**WHAT IS NEEDED:**
Every record that follows needs to be written out again, exactly.

[Stored items]
● ● ● ●

SCF iter   1: F=-606813.260550 eV  dr2=2.16e2  M=-0.304 μB ∫|m|=6.697 μB
SCF iter   2: F=-606914.733330 eV  dr2=7.77e1  M=-0.220 μB ∫|m|=4.663 μB
SCF iter  11: F=-606969.662851 eV  dr2=3.18e-4  M=0.000 μB ∫|m|=0.027 μB
SCF iter  20: F=-606969.663067 eV  dr2=1.61e-9  M=-0.000 μB ∫|m|=0.000 μB
SCF converged after 20 iterations
Magnetization: -0.0000 μB (503.5000 up, 503.5000 down)
Absolute magnetization: 0.0001 μB (∫|ρ↑−ρ↓|, with the PAW one-centre terms)
E sigma→0 (E₀):  -606969.649426 eV

Fixed total moments in r²SCAN, polymorph S1862
M (μB a cell)  E (eV)         above M = 0 (meV a cell)
1.5            -606969.60948  39.94
3.0            -606969.36108  288.35
6.0            -606968.53919  1110.24
12.0           -606965.55069  4098.73
24.0           -606953.51526  16134.16

Our DFT code, spin-polarised r²SCAN, polymorph S1866, seeded moments: parallel (some lines and columns)
Crystal: 60 atoms, lattice volume = 1024.074 Å³
Starting moments: Σ|m| = 60 μB on 60 of 60 sites
SCF iter   1: F=-606746.869259 eV  dr2=2.85e2  M=6.058 μB ∫|m|=6.825 μB
SCF iter   2: F=-606870.914044 eV  dr2=1.25e2  M=3.874 μB ∫|m|=4.461 μB
SCF iter  10: F=-606968.656204 eV  dr2=1.67e-3  M=-0.005 μB ∫|m|=0.074 μB
SCF iter  19: F=-606968.657540 eV  dr2=7.00e-9  M=-0.000 μB ∫|m|=0.000 μB
SCF converged after 19 iterations
Magnetization: -0.0000 μB (503.5000 up, 503.5000 down)
Absolute magnetization: 0.0001 μB (∫|ρ↑−ρ↓|, with the PAW one-centre terms)
E sigma→0 (E₀):  -606968.654049 eV

Our DFT code, spin-polarised r²SCAN, polymorph S1866, seeded moments: opposed 1 (some lines and columns)
Crystal: 60 atoms, lattice volume = 1024.074 Å³
Starting moments: Σ|m| = 60 μB on 60 of 60 sites
SCF iter   1: F=-606740.644695 eV  dr2=2.91e2  M=-1.088 μB ∫|m|=7.154 μB
SCF iter   2: F=-606884.846073 eV  dr2=1.09e2  M=-0.234 μB ∫|m|=4.831 μB
SCF iter  10: F=-606968.656315 eV  dr2=1.32e-3  M=0.002 μB ∫|m|=0.062 μB
SCF iter  19: F=-606968.657540 eV  dr2=8.04e-9  M=0.000 μB ∫|m|=0.000 μB
SCF converged after 19 iterations
Magnetization: 0.0000 μB (503.5000 up, 503.5000 down)
Absolute magnetization: 0.0001 μB (∫|ρ↑−ρ↓|, with the PAW one-centre terms)
E sigma→0 (E₀):  -606968.654049 eV

Our DFT code, spin-polarised r²SCAN, polymorph S1866, seeded moments: opposed 2 (some lines and columns)
Crystal: 60 atoms, lattice volume = 1024.074 Å³
Starting moments: Σ|m| = 60 μB on 60 of 60 sites
SCF iter   1: F=-606740.976645 eV  dr2=2.90e2  M=0.140 μB ∫|m|=6.965 μB
SCF iter   2: F=-606875.572785 eV  dr2=1.20e2  M=-0.180 μB ∫|m|=4.687 μB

● ● ● ●

**SOLUTION TO THIS EXERCISE:**
SCF iter   1: F=-606813.260550 eV  dr2=2.16e2  M=-0.304 μB ∫|m|=6.697 μB
SCF iter   2: F=-606914.733330 eV  dr2=7.77e1  M=-0.220 μB ∫|m|=4.663 μB
SCF iter  11: F=-606969.662851 eV  dr2=3.18e-4  M=0.000 μB ∫|m|=0.027 μB
SCF iter  20: F=-606969.663067 eV  dr2=1.61e-9  M=-0.000 μB ∫|m|=0.000 μB
SCF converged after 20 iterations
Magnetization: -0.0000 μB (503.5000 up, 503.5000 down)
Absolute magnetization: 0.0001 μB (∫|ρ↑−ρ↓|, with the PAW one-centre terms)
E sigma→0 (E₀):  -606969.649426 eV

Fixed total moments in r²SCAN, polymorph S1862
M (μB a cell)  E (eV)         above M = 0 (meV a cell)
1.5            -606969.60948  39.94
3.0            -606969.36108  288.35
6.0            -606968.53919  1110.24
12.0           -606965.55069  4098.73
24.0           -606953.51526  16134.16

Our DFT code, spin-polarised r²SCAN, polymorph S1866, seeded moments: parallel (some lines and columns)
Crystal: 60 atoms, lattice volume = 1024.074 Å³
Starting moments: Σ|m| = 60 μB on 60 of 60 sites
SCF iter   1: F=-606746.869259 eV  dr2=2.85e2  M=6.058 μB ∫|m|=6.825 μB
SCF iter   2: F=-606870.914044 eV  dr2=1.25e2  M=3.874 μB ∫|m|=4.461 μB
SCF iter  10: F=-606968.656204 eV  dr2=1.67e-3  M=-0.005 μB ∫|m|=0.074 μB
SCF iter  19: F=-606968.657540 eV  dr2=7.00e-9  M=-0.000 μB ∫|m|=0.000 μB
SCF converged after 19 iterations
Magnetization: -0.0000 μB (503.5000 up, 503.5000 down)
Absolute magnetization: 0.0001 μB (∫|ρ↑−ρ↓|, with the PAW one-centre terms)
E sigma→0 (E₀):  -606968.654049 eV

Our DFT code, spin-polarised r²SCAN, polymorph S1866, seeded moments: opposed 1 (some lines and columns)
Crystal: 60 atoms, lattice volume = 1024.074 Å³
Starting moments: Σ|m| = 60 μB on 60 of 60 sites
SCF iter   1: F=-606740.644695 eV  dr2=2.91e2  M=-1.088 μB ∫|m|=7.154 μB
SCF iter   2: F=-606884.846073 eV  dr2=1.09e2  M=-0.234 μB ∫|m|=4.831 μB
SCF iter  10: F=-606968.656315 eV  dr2=1.32e-3  M=0.002 μB ∫|m|=0.062 μB
SCF iter  19: F=-606968.657540 eV  dr2=8.04e-9  M=0.000 μB ∫|m|=0.000 μB
SCF converged after 19 iterations
Magnetization: 0.0000 μB (503.5000 up, 503.5000 down)
Absolute magnetization: 0.0001 μB (∫|ρ↑−ρ↓|, with the PAW one-centre terms)
E sigma→0 (E₀):  -606968.654049 eV

Our DFT code, spin-polarised r²SCAN, polymorph S1866, seeded moments: opposed 2 (some lines and columns)
Crystal: 60 atoms, lattice volume = 1024.074 Å³
Starting moments: Σ|m| = 60 μB on 60 of 60 sites
SCF iter   1: F=-606740.976645 eV  dr2=2.90e2  M=0.140 μB ∫|m|=6.965 μB
SCF iter   2: F=-606875.572785 eV  dr2=1.20e2  M=-0.180 μB ∫|m|=4.687 μB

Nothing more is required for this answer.